## [WORK INSTRUCTION]
The lines from the first line of the entries through the line containing "RPBE//rev-vdW-DF2 run on dissociation" are to be repeated exactly, with both of those lines included.

[Items from a dataset]
------------------------------------
Simulation summary

r2SCAN+rVV10//rev-vdW-DF2 run on reaction chd* → cyclo[CH2CHCHCHCHCH]* + H* on Si-terminated TiSi(210) (axes b < c < a), chd: 1,3-cyclohexadiene (remark: not checked against measurements) finished: energy of reaction with all species adsorbed separately = 0.38 eV
RPBE//rev-vdW-DF2 run on dissociation of adsorbed COH into CO* and H* on Si-terminated Mo3Si(110) (remark: not checked against measurements) finished: energy of reaction with all species adsorbed separately = -1.10 eV
optB88-vdW//rev-vdW-DF2 run on step Al(N(CH3)2)Cl2* → AlCl2* + N(CH3)2* on the Al/Sc-terminated Al3Sc(111) surface (remark: this method puts whole depositions too far uphill) finished: energy of reaction with all species adsorbed separately = 0.42 eV
RPBE//rev-vdW-DF2 run on elementary step Ta(CH3)4Cl(ads) + H(ads) → Ta(CH3)3Cl(ads) + CH4(ads) on the Al-terminated (110) surface of Al3Ta (remark: this method puts whole depositions too far uphill) finished: energy of reaction with all species adsorbed separately = -1.84 eV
------------------------------------
## [WRITTEN SOLUTION]
Simulation summary

r2SCAN+rVV10//rev-vdW-DF2 run on reaction chd* → cyclo[CH2CHCHCHCHCH]* + H* on Si-terminated TiSi(210) (axes b < c < a), chd: 1,3-cyclohexadiene (remark: not checked against measurements) finished: energy of reaction with all species adsorbed separately = 0.38 eV
RPBE//rev-vdW-DF2 run on dissociation of adsorbed COH into CO* and H* on Si-terminated Mo3Si(110) (remark: not checked against measurements) finished: energy of reaction with all species adsorbed separately = -1.10 eV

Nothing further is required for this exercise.